INSTRUCTIONS TO FOLLOW → Print the listing below in its entirety, character for character.

RECORDED INFORMATION →
Calculations on a neutral Se vacancy in TaMo3S7Se (P3m1) (48-atom cell) with HSE12s yield an electronic DOS in a window of about ±0.4 eV centered on the Fermi energy of 0.184 states/eV per atom.

Calculations on In_Al in HfTi2Al4 (I4/mmm, no. 139) (1 out of 16) with DFT (r2SCAN) yield a lattice constant a of 6.682 Å, a lattice parameter c of 5.379 Å, a mean distance between the dopant and its 9 nearest neighbours of 2.832 Å and a change in average atomic volume of 1.282 %.

With hybrid DFT (HSE06), we obtain for the (10-10) surface of LaPdGa (P-62m) (12.4 Å film) an electronic DOS in a window of about ±0.2 eV centered on the Fermi energy of 0.561 states/eV per atom.

With DFT (LDA), we obtain for In3GaAl3P7 (Imm2, no. 44) a computed width of the largest electronic gap close to E_F of 1.223 eV and a computed gap between the highest occupied and lowest unoccupied levels of 1.223 eV.

With HSE06+D3(BJ), we obtain for W2Mo3S6Se4 (Cm, no. 8) (remark: doubtful: it includes the strain energy of another functional's geometry) a ΔH_f of -0.90 eV/atom.

Calculations on Ta2WSi2 (1 0 1) (P4/mbm, no. 127) (d_slab = 12.4 Å) with r²SCAN+SOC yield a WF of 4.09 eV.

Calculations on ScRhAu2 (I-4m2, no. 119) with hybrid DFT (HSE06) yield a computed energy band gap of 0.00 eV.

With DFT (r2SCAN), we obtain for Pb3ZnSTe2Se (Pm) a bulk modulus of 27 GPa.

Calculations on IrRu3O8 (Immm) with DFT-PBEsol yield an average volume per atom of 10.3 A^3/atom.

With HSEsol, we obtain for the (001) surface of Y3Ge2Si2 (C2/m) (20.0 Å film) a WF of 2.97 eV.

Calculations on Mg3Pd12Al (P4/mmm) with r²SCAN+SOC yield an electronic DOS in a window of about ±0.4 eV centered on the Fermi energy of 0.787 states/eV per atom.

With r²SCAN+rVV10, we obtain for V_Cu× in gillardite (H6Cu3NiO6Cl2) (calculated in a cell of 36 atoms) a total magnetization of the cell of 7 μ_B and a largest local spin magnetic moment μ_spin of 0.973 μ_B.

RESULT OF THE EXERCISE →
Calculations on a neutral Se vacancy in TaMo3S7Se (P3m1) (48-atom cell) with HSE12s yield an electronic DOS in a window of about ±0.4 eV centered on the Fermi energy of 0.184 states/eV per atom.

Calculations on In_Al in HfTi2Al4 (I4/mmm, no. 139) (1 out of 16) with DFT (r2SCAN) yield a lattice constant a of 6.682 Å, a lattice parameter c of 5.379 Å, a mean distance between the dopant and its 9 nearest neighbours of 2.832 Å and a change in average atomic volume of 1.282 %.

With hybrid DFT (HSE06), we obtain for the (10-10) surface of LaPdGa (P-62m) (12.4 Å film) an electronic DOS in a window of about ±0.2 eV centered on the Fermi energy of 0.561 states/eV per atom.

With DFT (LDA), we obtain for In3GaAl3P7 (Imm2, no. 44) a computed width of the largest electronic gap close to E_F of 1.223 eV and a computed gap between the highest occupied and lowest unoccupied levels of 1.223 eV.

With HSE06+D3(BJ), we obtain for W2Mo3S6Se4 (Cm, no. 8) (remark: doubtful: it includes the strain energy of another functional's geometry) a ΔH_f of -0.90 eV/atom.

Calculations on Ta2WSi2 (1 0 1) (P4/mbm, no. 127) (d_slab = 12.4 Å) with r²SCAN+SOC yield a WF of 4.09 eV.

Calculations on ScRhAu2 (I-4m2, no. 119) with hybrid DFT (HSE06) yield a computed energy band gap of 0.00 eV.

With DFT (r2SCAN), we obtain for Pb3ZnSTe2Se (Pm) a bulk modulus of 27 GPa.

Calculations on IrRu3O8 (Immm) with DFT-PBEsol yield an average volume per atom of 10.3 A^3/atom.

With HSEsol, we obtain for the (001) surface of Y3Ge2Si2 (C2/m) (20.0 Å film) a WF of 2.97 eV.

Calculations on Mg3Pd12Al (P4/mmm) with r²SCAN+SOC yield an electronic DOS in a window of about ±0.4 eV centered on the Fermi energy of 0.787 states/eV per atom.

With r²SCAN+rVV10, we obtain for V_Cu× in gillardite (H6Cu3NiO6Cl2) (calculated in a cell of 36 atoms) a total magnetization of the cell of 7 μ_B and a largest local spin magnetic moment μ_spin of 0.973 μ_B.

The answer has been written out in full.